Give the records again, every one, exactly.

(Provided data)

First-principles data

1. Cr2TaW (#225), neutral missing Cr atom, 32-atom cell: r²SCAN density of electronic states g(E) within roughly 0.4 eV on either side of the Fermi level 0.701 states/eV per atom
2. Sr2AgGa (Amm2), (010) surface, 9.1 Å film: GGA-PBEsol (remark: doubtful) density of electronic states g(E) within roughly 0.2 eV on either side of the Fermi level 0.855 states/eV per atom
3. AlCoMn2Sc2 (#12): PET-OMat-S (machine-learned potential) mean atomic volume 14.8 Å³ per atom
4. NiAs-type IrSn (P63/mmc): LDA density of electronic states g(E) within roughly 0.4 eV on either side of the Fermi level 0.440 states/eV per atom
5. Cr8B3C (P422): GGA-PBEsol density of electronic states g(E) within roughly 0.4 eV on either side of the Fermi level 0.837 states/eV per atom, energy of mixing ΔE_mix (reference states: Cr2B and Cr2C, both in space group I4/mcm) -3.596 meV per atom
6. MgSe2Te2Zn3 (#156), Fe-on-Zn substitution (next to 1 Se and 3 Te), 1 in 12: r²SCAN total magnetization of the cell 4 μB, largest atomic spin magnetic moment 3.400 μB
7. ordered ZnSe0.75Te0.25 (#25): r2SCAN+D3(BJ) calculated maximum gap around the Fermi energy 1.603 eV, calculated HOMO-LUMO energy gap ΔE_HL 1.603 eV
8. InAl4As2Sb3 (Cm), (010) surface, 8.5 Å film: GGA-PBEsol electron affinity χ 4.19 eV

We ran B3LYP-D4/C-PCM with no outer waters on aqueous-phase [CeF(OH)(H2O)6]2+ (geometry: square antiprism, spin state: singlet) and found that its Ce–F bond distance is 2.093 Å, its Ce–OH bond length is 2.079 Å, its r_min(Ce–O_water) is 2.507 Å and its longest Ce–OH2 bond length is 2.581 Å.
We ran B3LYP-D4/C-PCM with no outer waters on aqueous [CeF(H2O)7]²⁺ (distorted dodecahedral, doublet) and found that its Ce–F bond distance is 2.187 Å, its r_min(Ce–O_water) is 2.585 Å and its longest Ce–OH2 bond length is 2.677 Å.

(End Provided data)

▸ **Response to this task**
First-principles data

1. Cr2TaW (#225), neutral missing Cr atom, 32-atom cell: r²SCAN density of electronic states g(E) within roughly 0.4 eV on either side of the Fermi level 0.701 states/eV per atom
2. Sr2AgGa (Amm2), (010) surface, 9.1 Å film: GGA-PBEsol (remark: doubtful) density of electronic states g(E) within roughly 0.2 eV on either side of the Fermi level 0.855 states/eV per atom
3. AlCoMn2Sc2 (#12): PET-OMat-S (machine-learned potential) mean atomic volume 14.8 Å³ per atom
4. NiAs-type IrSn (P63/mmc): LDA density of electronic states g(E) within roughly 0.4 eV on either side of the Fermi level 0.440 states/eV per atom
5. Cr8B3C (P422): GGA-PBEsol density of electronic states g(E) within roughly 0.4 eV on either side of the Fermi level 0.837 states/eV per atom, energy of mixing ΔE_mix (reference states: Cr2B and Cr2C, both in space group I4/mcm) -3.596 meV per atom
6. MgSe2Te2Zn3 (#156), Fe-on-Zn substitution (next to 1 Se and 3 Te), 1 in 12: r²SCAN total magnetization of the cell 4 μB, largest atomic spin magnetic moment 3.400 μB
7. ordered ZnSe0.75Te0.25 (#25): r2SCAN+D3(BJ) calculated maximum gap around the Fermi energy 1.603 eV, calculated HOMO-LUMO energy gap ΔE_HL 1.603 eV
8. InAl4As2Sb3 (Cm), (010) surface, 8.5 Å film: GGA-PBEsol electron affinity χ 4.19 eV

We ran B3LYP-D4/C-PCM with no outer waters on aqueous-phase [CeF(OH)(H2O)6]2+ (geometry: square antiprism, spin state: singlet) and found that its Ce–F bond distance is 2.093 Å, its Ce–OH bond length is 2.079 Å, its r_min(Ce–O_water) is 2.507 Å and its longest Ce–OH2 bond length is 2.581 Å.
We ran B3LYP-D4/C-PCM with no outer waters on aqueous [CeF(H2O)7]²⁺ (distorted dodecahedral, doublet) and found that its Ce–F bond distance is 2.187 Å, its r_min(Ce–O_water) is 2.585 Å and its longest Ce–OH2 bond length is 2.677 Å.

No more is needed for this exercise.